● **Assigned task**
From the line with "C12H11NO2Se in P-1, #2;" through the line with "Fr2SiCl6 in Fm-3m, #225;", repeat the entries verbatim, both end lines included, and add nothing.
+ + + +
ordered Sn0.5Ge0.5N in R-3m, #166; ML-r2SCAN+SOC; conduction-band spin splitting: 0.0 meV
rubidium plutonium yttrium sulfide Rb2PuY2S6 in C2/m, #12; ML-r2SCAN+SOC; conduction-band spin splitting: 0.0 meV
GeSiAsP in P3m1; ML-r2SCAN+SOC; conduction-band spin splitting: 0.1 meV
barium bismuth titanium oxide BaBi4Ti4O15 in I4/mmm, #139; ML-r2SCAN+SOC; conduction-band spin splitting: 0.0 meV
Ra2SbI in R-3m, #166; ML-r2SCAN+SOC; conduction-band spin splitting: 0.0 meV
AgNb(TaO4)2 in P-3m1; ML-r2SCAN+SOC; conduction-band spin splitting: 0.0 meV
CaAgSF6 in P42nm; ML-r2SCAN+SOC; conduction-band spin splitting: 0.0 meV
C9H5SnO3 in Fddd, #70; ML-r2SCAN+SOC; conduction-band spin splitting: 0.0 meV
rubidium calcium scandium fluoride Rb4Ca5ScF17 in I4/mmm, #139; ML-r2SCAN+SOC; conduction-band spin splitting: 0.0 meV
C12H11NO2Se in P-1, #2; ML-r2SCAN+SOC; conduction-band spin splitting: 0.0 meV
Ag2MgHfTe3Se2O7 in Cmc21, #36; ML-r2SCAN+SOC; conduction-band spin splitting: 4.4 meV
Sr2MgZnPb2F12 in P-1; ML-r2SCAN+SOC; conduction-band spin splitting: 0.0 meV
Ca2SbAt in P31c, #159; ML-r2SCAN+SOC; conduction-band spin splitting: 0.0 meV
Fr2SiCl6 in Fm-3m, #225; ML-r2SCAN+SOC; conduction-band spin splitting: 0.0 meV
ordered Na0.5Li0.5SbO3 in P4/n, #85; ML-r2SCAN+SOC; conduction-band spin splitting: 0.0 meV
thallium niobium oxide Tl4Nb4O13 in Pmma, #51; ML-r2SCAN+SOC; conduction-band spin splitting: 0.0 meV
ordered Rb0.5K1.5Se in C2/m, #12; ML-r2SCAN+SOC; conduction-band spin splitting: 0.0 meV
Bi4Fr6NCl23 in P4/n, #85; ML-r2SCAN+SOC; conduction-band spin splitting: 0.0 meV
InTl2Se4Cl in C2/m, #12; ML-r2SCAN+SOC; conduction-band spin splitting: 0.0 meV
radium vanadium oxide RaV2O6 in P-62m, #189; ML-r2SCAN+SOC; conduction-band spin splitting: 0.0 meV
C14H10N2NiO4S4 in P-1, #2; ML-r2SCAN+SOC; conduction-band spin splitting: 0.0 meV
C18H17PO in P-1, #2; ML-r2SCAN+SOC; conduction-band spin splitting: 0.0 meV
calcium yttrium lithium sulfide CaYLiS3 in Cmcm, #63; ML-r2SCAN+SOC; conduction-band spin splitting: 0.0 meV
strontium neodymium oxide Sr2Nd2O5 in Ima2, #46; ML-r2SCAN+SOC; conduction-band spin splitting: 0.0 meV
+ + + +
● **Your solution**
C12H11NO2Se in P-1, #2; ML-r2SCAN+SOC; conduction-band spin splitting: 0.0 meV
Ag2MgHfTe3Se2O7 in Cmc21, #36; ML-r2SCAN+SOC; conduction-band spin splitting: 4.4 meV
Sr2MgZnPb2F12 in P-1; ML-r2SCAN+SOC; conduction-band spin splitting: 0.0 meV
Ca2SbAt in P31c, #159; ML-r2SCAN+SOC; conduction-band spin splitting: 0.0 meV
Fr2SiCl6 in Fm-3m, #225; ML-r2SCAN+SOC; conduction-band spin splitting: 0.0 meV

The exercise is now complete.